__WORK REQUEST__.
The records that follow need to be output exactly as they are.

=-=-=

Relaxed crystal structures

Sr4MgTe5 (I4), relaxed in r2SCAN:
{"group": "I4", "cell": {"a": 10.345, "c": 6.685}, "sites": [["Mg", "2a", 0, 0, 0.04], ["Te", "2a", 0, 0, 0.4692], ["Sr", "8c", 0.2001, 0.4054, -0.0137], ["Te", "8c", 0.2817, 0.0935, -0.0144]]}

Mg2CdZnTe4 (I-4), relaxed in r2SCAN:
{"group": "I-4", "cell": {"a": 6.407, "c": 12.808}, "sites": [["Mg", "2a", 0, 0, 0], ["Mg", "2c", 0, 0.5, 0.25], ["Cd", "2b", 0, 0, 0.5], ["Zn", "2d", 0, 0.5, 0.75], ["Te", "8g", 0.2624, 0.244, 0.3698]]}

=-=-=

__SOLUTION TO THIS TASK__.
Relaxed crystal structures

Sr4MgTe5 (I4), relaxed in r2SCAN:
{"group": "I4", "cell": {"a": 10.345, "c": 6.685}, "sites": [["Mg", "2a", 0, 0, 0.04], ["Te", "2a", 0, 0, 0.4692], ["Sr", "8c", 0.2001, 0.4054, -0.0137], ["Te", "8c", 0.2817, 0.0935, -0.0144]]}

Mg2CdZnTe4 (I-4), relaxed in r2SCAN:
{"group": "I-4", "cell": {"a": 6.407, "c": 12.808}, "sites": [["Mg", "2a", 0, 0, 0], ["Mg", "2c", 0, 0.5, 0.25], ["Cd", "2b", 0, 0, 0.5], ["Zn", "2d", 0, 0.5, 0.75], ["Te", "8g", 0.2624, 0.244, 0.3698]]}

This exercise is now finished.